## TASK ITEM
Using the listing below, print exactly everything from the line with "Se 10.056 13.566 11.126" down to the line with "Se -6.713 13.556 7.868", both included, and nothing more.

(ENTRIES SHOWN begins)

Se 6.733 7.769 7.858
Se 10.093 7.768 7.855
Se 13.46 7.775 7.855
Se -5.05 10.685 7.856
Se -1.683 10.691 7.855
Se 1.684 10.684 7.857
Se 5.042 10.68 7.853
Se 8.411 10.687 7.86
Se 11.783 10.681 7.856
Se -6.733 13.606 7.862
Se -3.361 13.597 7.854
Se -0.005 13.597 7.855
Se 3.362 13.599 7.858
Se 6.731 13.594 7.857
Se 10.092 13.593 7.852
Se -8.431 16.524 7.874
Se -5.054 16.513 7.862
Se -1.683 16.516 7.856
Se 1.683 16.512 7.86
Se 8.435 16.53 7.899
W 3.36 0.02 9.5
W 13.466 0.005 9.5
W 1.687 2.914 9.5
W 5.056 2.906 9.501
W 8.414 2.92 9.5
W 11.773 2.907 9.5
W 15.156 2.906 9.5
W -1.677 2.971 9.5
W 0.003 5.826 9.5
W 3.365 5.845 9.501
W 6.729 5.826 9.5
W 10.099 5.826 9.5
W 13.464 5.836 9.5
W 16.824 5.82 9.5
W -5.046 8.742 9.5
W 1.682 8.74 9.5
W 5.049 8.741 9.5
W 8.414 8.745 9.5
W 11.773 8.738 9.5
W -1.681 8.754 9.5
W 6.715 11.648 9.5
W -6.73 11.659 9.5
W -3.369 11.655 9.5
W 0.002 11.655 9.5
W 3.367 11.658 9.5
W 10.105 11.653 9.5
W -5.036 14.564 9.5
W -1.683 14.575 9.5
W 1.673 14.564 9.5
W 5.051 14.57 9.5
W 8.415 14.567 9.5
W 11.757 14.565 9.5
V -10.039 17.451 9.5
W -3.367 17.483 9.5
W 0.001 17.484 9.5
W 6.683 17.451 9.5
Se -0.004 1.914 11.101
Se 3.369 1.949 11.148
Se 6.737 1.94 11.145
Se 10.092 1.941 11.145
Se 13.462 1.945 11.143
Se 16.844 1.932 11.13
Se 1.688 4.859 11.143
Se 5.045 4.857 11.141
Se 8.414 4.86 11.145
Se 11.782 4.854 11.141
Se 15.141 4.853 11.143
Se -3.363 7.771 11.14
Se -0.001 7.774 11.142
Se 3.366 7.778 11.148
Se 6.733 7.77 11.143
Se 10.093 7.768 11.145
Se 13.46 7.775 11.145
Se -5.05 10.685 11.144
Se -1.683 10.691 11.145
Se 1.684 10.684 11.143
Se 5.042 10.681 11.148
Se 8.411 10.688 11.14
Se 11.783 10.681 11.144
Se -6.733 13.605 11.138
Se -3.361 13.597 11.146
Se -0.005 13.597 11.145
Se 3.362 13.599 11.142
Se 6.731 13.594 11.143
Se 10.092 13.593 11.148
Se -8.431 16.524 11.126
Se -5.054 16.513 11.138
Se -1.683 16.516 11.145
Se 1.683 16.512 11.14
Se 8.435 16.53 11.101
Se -1.679 4.88 11.157
Se 5.029 16.499 11.157

A slab (Se72VW35, charge +1, net moment 2 μB), relaxed in HSE06:
108
Lattice="20.1177 0 0 -10.0589 17.4225 0 0 0 19" pbc="T T F"
Se -1.677 4.872 7.849
Se -6.677 13.534 7.849
Se 6.672 13.526 7.845
Se 4.991 16.438 7.845
Se -0.001 1.947 7.893
Se 3.362 1.94 7.853
Se 6.712 1.937 7.861
Se 10.058 1.938 7.859
Se 13.412 1.938 7.862
Se 16.777 1.926 7.874
Se 5.034 4.843 7.861
Se 8.386 4.841 7.858
Se 11.736 4.839 7.861
Se 15.087 4.84 7.858
Se 1.684 4.854 7.863
Se -3.354 7.747 7.862
Se 3.356 7.748 7.856
Se 6.708 7.741 7.859
Se 10.059 7.744 7.861
Se 13.412 7.743 7.858
Se 0.002 7.753 7.859
Se -5.027 10.644 7.862
Se -1.674 10.648 7.857
Se 1.674 10.645 7.858
Se 5.024 10.639 7.86
Se 8.385 10.646 7.862
Se 11.735 10.645 7.858
Se -3.344 13.547 7.859
Se -0.003 13.549 7.858
Se 3.342 13.544 7.862
Se 10.057 13.566 7.874
Se -8.373 16.448 7.893
Se 8.365 16.444 7.909
Se -5.013 16.453 7.863
Se -1.671 16.454 7.856
Se 1.667 16.454 7.86
V 0.024 0.013 9.5
W 3.373 0.012 9.5
W 6.721 -0.001 9.5
W 10.057 0.003 9.5
W 1.696 2.914 9.5
W 5.031 2.904 9.5
W 8.385 2.908 9.5
W 11.734 2.902 9.5
W 15.094 2.906 9.5
W -1.665 2.962 9.5
W -0.002 5.82 9.5
W 3.36 5.82 9.5
W 6.711 5.807 9.5
W 10.06 5.808 9.5
W 13.414 5.81 9.5
W 16.76 5.808 9.5
W -1.675 8.717 9.5
W 1.68 8.713 9.5
W 5.031 8.707 9.5
W 8.38 8.711 9.5
W 11.739 8.711 9.5
W 15.085 8.709 9.5
W -3.347 11.613 9.5
W 0 11.614 9.5
W 3.348 11.608 9.5
W 6.7 11.608 9.5
W 10.063 11.618 9.5
W 13.41 11.611 9.5
W -8.325 14.499 9.5
W -5.019 14.511 9.5
W -1.673 14.52 9.5
W 1.668 14.517 9.5
W 5.021 14.514 9.5
W 8.318 14.477 9.5
W 3.345 17.42 9.5
W 6.638 17.388 9.5
Se -0.001 1.948 11.107
Se 3.361 1.94 11.146
Se 6.711 1.937 11.139
Se 10.058 1.938 11.141
Se 13.412 1.938 11.138
Se 16.777 1.926 11.126
Se 5.034 4.843 11.139
Se 8.386 4.841 11.142
Se 11.736 4.839 11.139
Se 15.087 4.84 11.142
Se 1.684 4.853 11.137
Se -3.354 7.747 11.138
Se 3.356 7.748 11.143
Se 6.708 7.741 11.141
Se 10.059 7.744 11.139
Se 13.412 7.743 11.142
Se 0.002 7.753 11.141
Se -5.027 10.644 11.138
Se -1.674 10.648 11.143
Se 1.674 10.645 11.141
Se 5.024 10.639 11.14
Se 8.385 10.646 11.138
Se 11.735 10.645 11.142
Se -3.344 13.547 11.141
Se -0.003 13.549 11.142
Se 3.342 13.544 11.138
Se 10.056 13.566 11.126
Se -8.372 16.448 11.107
Se 8.365 16.444 11.091
Se -5.013 16.453 11.137
Se -1.67 16.454 11.144
Se 1.667 16.454 11.14
Se -1.677 4.872 11.15
Se -6.677 13.534 11.151
Se 6.672 13.525 11.155
Se 4.991 16.438 11.155

A slab (Se72VW35, charge +1), relaxed in HSE06:
108
Lattice="20.1177 0 0 -10.0589 17.4225 0 0 0 19" pbc="T T F"
Se -1.673 4.871 7.836
Se 5.005 16.435 7.837
Se -0.001 1.903 7.913
Se 3.361 1.94 7.852
Se 6.712 1.935 7.858
Se 10.056 1.935 7.858
Se 13.413 1.938 7.86
Se 16.784 1.924 7.879
Se 1.683 4.842 7.86
Se 5.03 4.841 7.863
Se 8.384 4.842 7.858
Se 11.738 4.838 7.863
Se 15.087 4.837 7.86
Se -3.353 7.745 7.865
Se 0.001 7.747 7.862
Se 3.355 7.749 7.854
Se 6.709 7.742 7.86
Se 10.058 7.741 7.858
Se 13.411 7.746 7.858
Se -5.031 10.648 7.859
Se 1.677 10.647 7.861
Se 5.026 10.642 7.855
Se 8.382 10.647 7.864
Se 11.739 10.642 7.859
Se -1.678 10.652 7.858
Se -3.352 13.55 7.858
Se -0.005 13.549 7.858
Se 3.351 13.548 7.863
Se 6.707 13.544 7.862
Se 10.059 13.542 7.853
Se -6.713 13.556 7.868
Se -8.398 16.463 7.862
Se -5.037 16.457 7.868
Se -1.678 16.455 7.859
Se 1.676 16.454 7.866
Se 8.409 16.471 7.914
W 3.335 0.017 9.5
W 6.709 0.003 9.5
W 10.056 0.002 9.5
W 13.423 0.004 9.5
W 1.694 2.903 9.499
W 5.036 2.897 9.499
W 8.384 2.908 9.5
W 11.732 2.896 9.5
W 15.095 2.9 9.5
W -1.669 2.983 9.499
W -0.003 5.803 9.499
W 3.353 5.823 9.499
W 6.708 5.806 9.499
W 10.059 5.807 9.5
W 13.417 5.814 9.5
W 16.767 5.796 9.5
W -1.675 8.722 9.5
W 1.681 8.71 9.499
W 5.029 8.711 9.499
W 8.385 8.71 9.5
W 11.732 8.707 9.5
W 15.085 8.713 9.5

(ENTRIES SHOWN ends)

## RESULT OF THIS TASK
Se 10.056 13.566 11.126
Se -8.372 16.448 11.107
Se 8.365 16.444 11.091
Se -5.013 16.453 11.137
Se -1.67 16.454 11.144
Se 1.667 16.454 11.14
Se -1.677 4.872 11.15
Se -6.677 13.534 11.151
Se 6.672 13.525 11.155
Se 4.991 16.438 11.155

A slab (Se72VW35, charge +1), relaxed in HSE06:
108
Lattice="20.1177 0 0 -10.0589 17.4225 0 0 0 19" pbc="T T F"
Se -1.673 4.871 7.836
Se 5.005 16.435 7.837
Se -0.001 1.903 7.913
Se 3.361 1.94 7.852
Se 6.712 1.935 7.858
Se 10.056 1.935 7.858
Se 13.413 1.938 7.86
Se 16.784 1.924 7.879
Se 1.683 4.842 7.86
Se 5.03 4.841 7.863
Se 8.384 4.842 7.858
Se 11.738 4.838 7.863
Se 15.087 4.837 7.86
Se -3.353 7.745 7.865
Se 0.001 7.747 7.862
Se 3.355 7.749 7.854
Se 6.709 7.742 7.86
Se 10.058 7.741 7.858
Se 13.411 7.746 7.858
Se -5.031 10.648 7.859
Se 1.677 10.647 7.861
Se 5.026 10.642 7.855
Se 8.382 10.647 7.864
Se 11.739 10.642 7.859
Se -1.678 10.652 7.858
Se -3.352 13.55 7.858
Se -0.005 13.549 7.858
Se 3.351 13.548 7.863
Se 6.707 13.544 7.862
Se 10.059 13.542 7.853
Se -6.713 13.556 7.868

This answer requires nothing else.